TASK PROMPT >> Return the whole listing exactly as it stands.

SOURCE DATA >>
Relaxed structures: Sc3Si5

In Sc3Si5, a fraction x of the Si atoms was replaced by Sn. Every composition used one cell of 8 atoms with 5 of these sites, and the atoms and the lattice relaxed.

Sc3Si5 (P-62m), relaxed in PBEsol (VASP):
{"group": "P-62m", "cell": {"a": 6.272, "c": 3.834}, "sites": [["Sc", "3f", 0, 0.3592, 0], ["Si", "2d", "1/3", "2/3", 0.5], ["Si", "3g", 0, 0.7503, 0.5]]}

Sc3Sn2Si3 (P-62m), unstable to distortion according to a learned potential, relaxed in PBEsol (VASP):
{"group": "P-62m", "cell": {"a": 6.752, "c": 3.945}, "sites": [["Sc", "3f", 0, 0.3193, 0], ["Si", "3g", 0, 0.7778, 0.5], ["Sn", "2d", "1/3", "2/3", 0.5]]}

Sc3Sn3Si2 (P-62m), relaxed in PBEsol (VASP):
{"group": "P-62m", "cell": {"a": 7.049, "c": 3.809}, "sites": [["Sc", "3f", 0, 0.399, 0], ["Si", "2d", "1/3", "2/3", 0.5], ["Sn", "3g", 0, 0.7495, 0.5]]}

Sc3Sn4Si (P-6), relaxed in PBEsol (VASP):
{"group": "P-6", "cell": {"a": 7.284, "c": 3.858}, "sites": [["Sc", "3j", 0.4111, 0.0223, 0], ["Si", "1f", "2/3", "1/3", 0.5], ["Sn", "1d", "1/3", "2/3", 0.5], ["Sn", "3k", 0.2516, 0.2367, 0.5]]}

Sc3Sn5 (P-62m), unstable to distortion according to a learned potential, relaxed in PBEsol (VASP):
{"group": "P-62m", "cell": {"a": 8.102, "c": 3.302}, "sites": [["Sc", "3f", 0, 0.3789, 0], ["Sn", "2d", "1/3", "2/3", 0.5], ["Sn", "3g", 0, 0.7672, 0.5]]}
Zn 6.08 3.449 20.053
Zn 0.135 -0.001 20.284
Se 3.878 2.445 20.735
Se 8.259 2.464 20.748
Se 6.056 5.818 20.8
Se 14.121 5.904 20.798
Se 10.124 5.998 20.834
Se 16.175 9.313 20.836
Se 12.154 9.474 20.802
Zn 12.153 2.285 20.9
Se 8.183 9.238 20.859
Zn 11.985 2.024 23.239
Zn 3.96 2.326 23.188
Zn 8.081 2.326 23.183
Zn 10.105 5.75 23.28
Zn 14.076 5.73 23.26
Zn 6.036 5.778 23.258
Zn 8.093 9.233 23.301
Zn 16.114 9.229 23.286
Zn 12.105 9.324 23.255
Se 6.022 3.436 24.027
Se 14.033 3.4 24.039
Se 10.074 3.439 24.115
Se 3.99 6.894 24.082
Se 8.075 6.903 24.096
Se 12.101 6.984 24.073
Se 10.08 10.483 24.068
Se 14.129 10.483 24.066
Se 6.042 10.27 24.197
Zn 4.035 0 26.516
Zn 6.041 3.478 26.478
Zn 10.068 3.477 26.538
Zn 14.104 3.465 26.477
Zn 4.017 6.96 26.531
Zn 8.074 6.965 26.538
Zn 12.109 6.985 26.523
Zn 14.124 10.488 26.513
Zn 6.046 10.422 26.608
Se 4.017 2.326 27.334
Se 6.043 5.799 27.342
Se 14.109 5.788 27.343
Se 12.103 9.314 27.343
Se 8.042 2.315 27.351
Se 12.093 2.289 27.351
Se 10.094 5.807 27.356
Se 8.095 9.291 27.368
Se 16.108 9.283 27.369
Zn 4.011 2.309 29.78
Zn 8.047 2.306 29.792
Zn 12.089 2.298 29.789
Zn 6.035 5.797 29.789
Zn 10.079 5.801 29.795
Zn 14.105 5.796 29.788
Zn 8.066 9.289 29.803
Zn 12.093 9.305 29.789
Zn 16.116 9.285 29.805
Se 6.032 3.473 30.628
Se 10.074 3.471 30.626
Se 14.11 3.47 30.626
Se 4.016 6.957 30.632
Se 8.058 6.961 30.633
Se 12.097 6.977 30.627
Se 6.037 10.456 30.625
Se 10.079 10.474 30.631
Se 14.111 10.471 30.637
Mg 4.036 0 33.196
Mg 6.05 3.494 33.193
Mg 10.091 3.492 33.192
Mg 14.126 3.492 33.192
Mg 8.073 6.988 33.199
Mg 12.111 6.991 33.192
Mg 16.146 6.986 33.197
Mg 14.127 10.49 33.201
Mg 18.166 10.486 33.191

ANSWER TO THE EXERCISE >>
Relaxed structures: Sc3Si5

In Sc3Si5, a fraction x of the Si atoms was replaced by Sn. Every composition used one cell of 8 atoms with 5 of these sites, and the atoms and the lattice relaxed.

Sc3Si5 (P-62m), relaxed in PBEsol (VASP):
{"group": "P-62m", "cell": {"a": 6.272, "c": 3.834}, "sites": [["Sc", "3f", 0, 0.3592, 0], ["Si", "2d", "1/3", "2/3", 0.5], ["Si", "3g", 0, 0.7503, 0.5]]}

Sc3Sn2Si3 (P-62m), unstable to distortion according to a learned potential, relaxed in PBEsol (VASP):
{"group": "P-62m", "cell": {"a": 6.752, "c": 3.945}, "sites": [["Sc", "3f", 0, 0.3193, 0], ["Si", "3g", 0, 0.7778, 0.5], ["Sn", "2d", "1/3", "2/3", 0.5]]}

Sc3Sn3Si2 (P-62m), relaxed in PBEsol (VASP):
{"group": "P-62m", "cell": {"a": 7.049, "c": 3.809}, "sites": [["Sc", "3f", 0, 0.399, 0], ["Si", "2d", "1/3", "2/3", 0.5], ["Sn", "3g", 0, 0.7495, 0.5]]}

Sc3Sn4Si (P-6), relaxed in PBEsol (VASP):
{"group": "P-6", "cell": {"a": 7.284, "c": 3.858}, "sites": [["Sc", "3j", 0.4111, 0.0223, 0], ["Si", "1f", "2/3", "1/3", 0.5], ["Sn", "1d", "1/3", "2/3", 0.5], ["Sn", "3k", 0.2516, 0.2367, 0.5]]}

Sc3Sn5 (P-62m), unstable to distortion according to a learned potential, relaxed in PBEsol (VASP):
{"group": "P-62m", "cell": {"a": 8.102, "c": 3.302}, "sites": [["Sc", "3f", 0, 0.3789, 0], ["Sn", "2d", "1/3", "2/3", 0.5], ["Sn", "3g", 0, 0.7672, 0.5]]}
Zn 6.08 3.449 20.053
Zn 0.135 -0.001 20.284
Se 3.878 2.445 20.735
Se 8.259 2.464 20.748
Se 6.056 5.818 20.8
Se 14.121 5.904 20.798
Se 10.124 5.998 20.834
Se 16.175 9.313 20.836
Se 12.154 9.474 20.802
Zn 12.153 2.285 20.9
Se 8.183 9.238 20.859
Zn 11.985 2.024 23.239
Zn 3.96 2.326 23.188
Zn 8.081 2.326 23.183
Zn 10.105 5.75 23.28
Zn 14.076 5.73 23.26
Zn 6.036 5.778 23.258
Zn 8.093 9.233 23.301
Zn 16.114 9.229 23.286
Zn 12.105 9.324 23.255
Se 6.022 3.436 24.027
Se 14.033 3.4 24.039
Se 10.074 3.439 24.115
Se 3.99 6.894 24.082
Se 8.075 6.903 24.096
Se 12.101 6.984 24.073
Se 10.08 10.483 24.068
Se 14.129 10.483 24.066
Se 6.042 10.27 24.197
Zn 4.035 0 26.516
Zn 6.041 3.478 26.478
Zn 10.068 3.477 26.538
Zn 14.104 3.465 26.477
Zn 4.017 6.96 26.531
Zn 8.074 6.965 26.538
Zn 12.109 6.985 26.523
Zn 14.124 10.488 26.513
Zn 6.046 10.422 26.608
Se 4.017 2.326 27.334
Se 6.043 5.799 27.342
Se 14.109 5.788 27.343
Se 12.103 9.314 27.343
Se 8.042 2.315 27.351
Se 12.093 2.289 27.351
Se 10.094 5.807 27.356
Se 8.095 9.291 27.368
Se 16.108 9.283 27.369
Zn 4.011 2.309 29.78
Zn 8.047 2.306 29.792
Zn 12.089 2.298 29.789
Zn 6.035 5.797 29.789
Zn 10.079 5.801 29.795
Zn 14.105 5.796 29.788
Zn 8.066 9.289 29.803
Zn 12.093 9.305 29.789
Zn 16.116 9.285 29.805
Se 6.032 3.473 30.628
Se 10.074 3.471 30.626
Se 14.11 3.47 30.626
Se 4.016 6.957 30.632
Se 8.058 6.961 30.633
Se 12.097 6.977 30.627
Se 6.037 10.456 30.625
Se 10.079 10.474 30.631
Se 14.111 10.471 30.637
Mg 4.036 0 33.196
Mg 6.05 3.494 33.193
Mg 10.091 3.492 33.192
Mg 14.126 3.492 33.192
Mg 8.073 6.988 33.199
Mg 12.111 6.991 33.192
Mg 16.146 6.986 33.197
Mg 14.127 10.49 33.201
Mg 18.166 10.486 33.191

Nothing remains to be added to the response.